PROBLEM DETAILS: Print the full listing below exactly, keeping every character as it stands.

DATA BELOW:
Start of Block

orthorhombic Ba₂SiO₄; Pnma, orthorhombic; temperature: 300, mass of: Ba, mass: 87.6; Boltzmann equation in r2SCAN, with Ba's mass set to 87.6; -; "r2SCAN Boltzmann-transport lattice thermal conductivity κ_lat at room temperature, averaged over x, y and z, with the mass of one element artificially changed 1.32 W m-1 K-1; largest principal value of the r2SCAN BTE lattice thermal conductivity tensor at room temperature with the mass of one element artificially altered 1.46 W m-1 K-1; κ_lat along the lowest-conductivity axis (T = 300 K, BTE, r²SCAN, mass of one atomic species changed) 1.16 W m-1 K-1; lattice thermal conductivity anisotropy κ_max/κ_min at room temperature with one element's mass changed (BTE, r2SCAN) 1.25; r2SCAN BTE isotope-pure κ_ph at room temperature, averaged over directions, with one element assigned a different mass 1.33 W m-1 K-1; average frequency-normalised phonon broadening at room temperature from Boltzmann transport in r2SCAN with a modified mass for one element 4.65 %"
Ga₄GeAs₂Te; I4̄2m, tetragonal; temperature: 300, mass of: Te, mass: 77.2; Boltzmann equation in r2SCAN+rVV10, with Te's mass set to 77.2; -; "r2SCAN Boltzmann-transport lattice thermal conductivity κ_lat at room temperature, averaged over x, y and z, with the mass of one element artificially changed 19.04 W m-1 K-1; largest principal value of the r2SCAN BTE lattice thermal conductivity tensor at room temperature with the mass of one element artificially altered 19.66 W m-1 K-1; κ_lat along the lowest-conductivity axis (T = 300 K, BTE, r²SCAN, mass of one atomic species changed) 17.81 W m-1 K-1; lattice thermal conductivity anisotropy κ_max/κ_min at room temperature with one element's mass changed (BTE, r2SCAN) 1.10; r2SCAN BTE isotope-pure κ_ph at room temperature, averaged over directions, with one element assigned a different mass 19.52 W m-1 K-1; average frequency-normalised phonon broadening at room temperature from Boltzmann transport in r2SCAN with a modified mass for one element 0.68 %"
ordered Mg₀.₈Zn₀.₂Se; I4̄, tetragonal; temperature: 300, mass of: Zn, mass: 112.4; Boltzmann equation in r2SCAN+rVV10, with Zn's mass set to 112.4; -; "r2SCAN Boltzmann-transport lattice thermal conductivity κ_lat at room temperature, averaged over x, y and z, with the mass of one element artificially changed 9.45 W m-1 K-1; largest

End of Block

SOLVED EXERCISE:
orthorhombic Ba₂SiO₄; Pnma, orthorhombic; temperature: 300, mass of: Ba, mass: 87.6; Boltzmann equation in r2SCAN, with Ba's mass set to 87.6; -; "r2SCAN Boltzmann-transport lattice thermal conductivity κ_lat at room temperature, averaged over x, y and z, with the mass of one element artificially changed 1.32 W m-1 K-1; largest principal value of the r2SCAN BTE lattice thermal conductivity tensor at room temperature with the mass of one element artificially altered 1.46 W m-1 K-1; κ_lat along the lowest-conductivity axis (T = 300 K, BTE, r²SCAN, mass of one atomic species changed) 1.16 W m-1 K-1; lattice thermal conductivity anisotropy κ_max/κ_min at room temperature with one element's mass changed (BTE, r2SCAN) 1.25; r2SCAN BTE isotope-pure κ_ph at room temperature, averaged over directions, with one element assigned a different mass 1.33 W m-1 K-1; average frequency-normalised phonon broadening at room temperature from Boltzmann transport in r2SCAN with a modified mass for one element 4.65 %"
Ga₄GeAs₂Te; I4̄2m, tetragonal; temperature: 300, mass of: Te, mass: 77.2; Boltzmann equation in r2SCAN+rVV10, with Te's mass set to 77.2; -; "r2SCAN Boltzmann-transport lattice thermal conductivity κ_lat at room temperature, averaged over x, y and z, with the mass of one element artificially changed 19.04 W m-1 K-1; largest principal value of the r2SCAN BTE lattice thermal conductivity tensor at room temperature with the mass of one element artificially altered 19.66 W m-1 K-1; κ_lat along the lowest-conductivity axis (T = 300 K, BTE, r²SCAN, mass of one atomic species changed) 17.81 W m-1 K-1; lattice thermal conductivity anisotropy κ_max/κ_min at room temperature with one element's mass changed (BTE, r2SCAN) 1.10; r2SCAN BTE isotope-pure κ_ph at room temperature, averaged over directions, with one element assigned a different mass 19.52 W m-1 K-1; average frequency-normalised phonon broadening at room temperature from Boltzmann transport in r2SCAN with a modified mass for one element 0.68 %"
ordered Mg₀.₈Zn₀.₂Se; I4̄, tetragonal; temperature: 300, mass of: Zn, mass: 112.4; Boltzmann equation in r2SCAN+rVV10, with Zn's mass set to 112.4; -; "r2SCAN Boltzmann-transport lattice thermal conductivity κ_lat at room temperature, averaged over x, y and z, with the mass of one element artificially changed 9.45 W m-1 K-1; largest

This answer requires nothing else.